Exercise brief:
Instruction for the entries that follow: retype exactly the lines from the line with "Answer: square-wire resistivity at 295 K and 5 nm linewidth 20.4" to the line with "Answer: square-wire resistivity at 295 K and 5 nm linewidth 21.4", both included, and omit all others.
BEGIN Data provided
Task: estimate the r2SCAN + a Boltzmann size-effect model result for V₂GaC MAX phase (single-crystalline, (101̄1) top surface, in-plane current with I ⟂ [1̄21̄0], specularity parameter p = 0 at all surfaces) (remark: not checked against measurements; its bulk resistivity comes from a calculation that missed its lab check).
Answer: square-wire resistivity at 295 K and 5 nm linewidth 81.9 μΩ cm, square-wire resistivity at 295 K and 10 nm linewidth 61.5 μΩ cm and square-wire resistivity at 295 K and 20 nm linewidth 51.0 μΩ cm

Task: estimate the r2SCAN + a Boltzmann size-effect model result for Nb1 Rh3 [No. 194] (single-crystalline, (0001) top surface, in-plane current with I ⟂ [112̄0], specularity parameter p = 0 at all surfaces) (remark: not checked against measurements; its bulk resistivity comes from a calculation that missed its lab check).
Answer: square-wire resistivity at 295 K and 5 nm linewidth 28.1 μΩ cm, square-wire resistivity at 295 K and 10 nm linewidth 20.1 μΩ cm and square-wire resistivity at 295 K and 20 nm linewidth 15.7 μΩ cm

Task: estimate the r2SCAN + a Boltzmann size-effect model result for Hf1 Ni2 Si2 [No. 139] ((101) surface orientation, [010] transport direction, no grain boundaries, purely diffuse surface scattering) (remark: not checked against measurements; its bulk resistivity comes from a calculation that missed its lab check).
Answer: square-wire resistivity at 295 K and 5 nm linewidth 45.4 μΩ cm, square-wire resistivity at 295 K and 10 nm linewidth 29.9 μΩ cm and square-wire resistivity at 295 K and 20 nm linewidth 22.3 μΩ cm

Q: What does r2SCAN + a Boltzmann size-effect model give for In3 Ni2 [No. 164] (single-crystalline, (101̄1) top surface, in-plane current with I ⟂ [1̄21̄0], specularity parameter p = 0 at all surfaces) (remark: not checked against measurements; its bulk resistivity comes from a calculation that missed its lab check)?
A: The square-wire resistivity at 295 K and 5 nm linewidth is 48.8 μΩ cm, the square-wire resistivity at 295 K and 10 nm linewidth is 28.4 μΩ cm and the square-wire resistivity at 295 K and 20 nm linewidth is 18.1 μΩ cm.

Q: What does r2SCAN + a Boltzmann size-effect model give for bcc Ta (monocrystalline, zero surface specularity, mean over crystallographic orientations) (remark: not checked against measurements)?
A: The square-wire resistivity at 295 K and 5 nm linewidth is 22.2 μΩ cm, the square-wire resistivity at 295 K and 10 nm linewidth is 17.9 μΩ cm, the square-wire resistivity at 295 K and 20 nm linewidth is 15.8 μΩ cm and the square-wire resistivity at 295 K and 50 nm linewidth is 14.6 μΩ cm.

Task: estimate the r2SCAN + a Boltzmann size-effect model result for rock-salt ZrP (single-crystalline, (110) top surface, in-plane current with I ⟂ [11̄0], specularity parameter p = 0 at all surfaces) (remark: not checked against measurements; its bulk resistivity comes from a calculation that missed its lab check).
Answer: square-wire resistivity at 295 K and 5 nm linewidth 38.0 μΩ cm, square-wire resistivity at 295 K and 10 nm linewidth 33.0 μΩ cm and square-wire resistivity at 295 K and 20 nm linewidth 30.3 μΩ cm

Task: estimate the r2SCAN + a Boltzmann size-effect model result for Al5 Ni2 Zr1 [No. 139] (single-crystalline, (110) top surface, in-plane current with I ⟂ [11̄0], specularity parameter p = 0 at all surfaces) (remark: not checked against measurements; its bulk resistivity comes from a calculation that missed its lab check).
Answer: square-wire resistivity at 295 K and 5 nm linewidth 115 μΩ cm, square-wire resistivity at 295 K and 10 nm linewidth 71.2 μΩ cm and square-wire resistivity at 295 K and 20 nm linewidth 48.5 μΩ cm

Task: estimate the PBEsol + a Boltzmann size-effect model result for CrB-type ScSi [No. 63] (monocrystalline, zero surface specularity, mean over crystallographic orientations) (remark: not checked against measurements; its bulk resistivity comes from a calculation that missed its lab check).
Answer: square-wire resistivity at 295 K and 5 nm linewidth 83.4 μΩ cm, square-wire resistivity at 295 K and 10 nm linewidth 54.7 μΩ cm, square-wire resistivity at 295 K and 20 nm linewidth 40.3 μΩ cm and square-wire resistivity at 295 K and 50 nm linewidth 32.1 μΩ cm

Task: estimate the r2SCAN + a Boltzmann size-effect model result for gamma-TiAl (single-crystalline, (110) top surface, in-plane current with I ⟂ [11̄0], specularity parameter p = 0 at all surfaces) (remark: not checked against measurements; its bulk resistivity comes from a calculation that missed its lab check).
Answer: square-wire resistivity at 295 K and 5 nm linewidth 43.9 μΩ cm, square-wire resistivity at 295 K and 10 nm linewidth 34.0 μΩ cm and square-wire resistivity at 295 K and 20 nm linewidth 28.9 μΩ cm

Q: What does r2SCAN + a Boltzmann size-effect model give for AlB2-type ScB₂ (single-crystalline, (112̄0) top surface, in-plane current with I ⟂ [0001], specularity parameter p = 0 at all surfaces) (remark: not checked against measurements; its bulk resistivity comes from a calculation that missed its lab check)?
A: The square-wire resistivity at 295 K and 5 nm linewidth is 26.2 μΩ cm, the square-wire resistivity at 295 K and 10 nm linewidth is 17.3 μΩ cm and the square-wire resistivity at 295 K and 20 nm linewidth is 12.6 μΩ cm.

Task: estimate the r2SCAN + a Boltzmann size-effect model result for Ca1 Pt5 [No. 191] ((112̄0) surface orientation, [0001] transport direction, no grain boundaries, purely diffuse surface scattering) (remark: not checked against measurements; its bulk resistivity comes from a calculation that missed its lab check).
Answer: square-wire resistivity at 295 K and 5 nm linewidth 20.4 μΩ cm, square-wire resistivity at 295 K and 10 nm linewidth 17.3 μΩ cm and square-wire resistivity at 295 K and 20 nm linewidth 15.4 μΩ cm

Task: estimate the r2SCAN + a Boltzmann size-effect model result for WAlB MAB phase ((010) surface orientation, [001] transport direction, no grain boundaries, purely diffuse surface scattering) (remark: not checked against measurements; its bulk resistivity comes from a calculation that missed its lab check).
Answer: square-wire resistivity at 295 K and 5 nm linewidth 65.3 μΩ cm, square-wire resistivity at 295 K and 10 nm linewidth 43.8 μΩ cm and square-wire resistivity at 295 K and 20 nm linewidth 32.3 μΩ cm

Task: estimate the r2SCAN + a Boltzmann size-effect model result for L10 TiGa (single-crystalline, (001) top surface, in-plane current with I ⟂ [100], specularity parameter p = 0 at all surfaces) (remark: not checked against measurements; its bulk resistivity comes from a calculation that missed its lab check).
Answer: square-wire resistivity at 295 K and 5 nm linewidth 21.4 μΩ cm, square-wire resistivity at 295 K and 10 nm linewidth 16.7 μΩ cm and square-wire resistivity at 295 K and 20 nm linewidth 14.3 μΩ cm

Task: estimate the RPBE + a Boltzmann size-effect model result for Cu3Al [Pmmn] (averaged over orientations, single crystal with fully diffuse surfaces, with the a axis shorter than b) (remark: not checked against measurements; its bulk resistivity comes from a calculation that missed its lab check).
Answer: square-wire resistivity at 295 K and 5 nm linewidth 20.5 μΩ cm, square-wire resistivity at 295 K and 10 nm linewidth 12.8 μΩ cm, square-wire resistivity at 295 K and 20 nm linewidth 8.89 μΩ cm and square-wire resistivity at 295 K and 50 nm linewidth 6.50 μΩ cm

Task: estimate the r2SCAN + a Boltzmann size-effect model result for LiNi2Si [Fm-3m] ((110) top surface, current in that plane and perpendicular to [1-10], single crystal with fully diffuse surfaces) (remark: not checked against measurements; its bulk resistivity comes from a calculation that missed its lab check).
Answer: square-wire resistivity at 295 K and 5 nm linewidth 20.0 μΩ cm, square-wire resistivity at 295 K and 10 nm linewidth 13.7 μΩ cm and square-wire resistivity at 295 K and 20 nm linewidth 10.2 μΩ cm

Q: What does r2SCAN + a Boltzmann size-effect model give for Au3 Cd1 [No. 221] ((001) surface orientation, [100] transport direction, no grain boundaries, purely diffuse surface scattering) (remark: not checked against measurements; its bulk resistivity comes from a calculation that missed its lab check)?
A: The square-wire resistivity at 295 K and 5 nm linewidth is 24.5 μΩ cm, the square-wire resistivity at 295 K and 10 nm linewidth is 15.1 μΩ cm and the square-wire resistivity at 295 K and 20 nm linewidth is 10.4 μΩ cm.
END Data provided
Answer area:
Answer: square-wire resistivity at 295 K and 5 nm linewidth 20.4 μΩ cm, square-wire resistivity at 295 K and 10 nm linewidth 17.3 μΩ cm and square-wire resistivity at 295 K and 20 nm linewidth 15.4 μΩ cm

Task: estimate the r2SCAN + a Boltzmann size-effect model result for WAlB MAB phase ((010) surface orientation, [001] transport direction, no grain boundaries, purely diffuse surface scattering) (remark: not checked against measurements; its bulk resistivity comes from a calculation that missed its lab check).
Answer: square-wire resistivity at 295 K and 5 nm linewidth 65.3 μΩ cm, square-wire resistivity at 295 K and 10 nm linewidth 43.8 μΩ cm and square-wire resistivity at 295 K and 20 nm linewidth 32.3 μΩ cm

Task: estimate the r2SCAN + a Boltzmann size-effect model result for L10 TiGa (single-crystalline, (001) top surface, in-plane current with I ⟂ [100], specularity parameter p = 0 at all surfaces) (remark: not checked against measurements; its bulk resistivity comes from a calculation that missed its lab check).
Answer: square-wire resistivity at 295 K and 5 nm linewidth 21.4 μΩ cm, square-wire resistivity at 295 K and 10 nm linewidth 16.7 μΩ cm and square-wire resistivity at 295 K and 20 nm linewidth 14.3 μΩ cm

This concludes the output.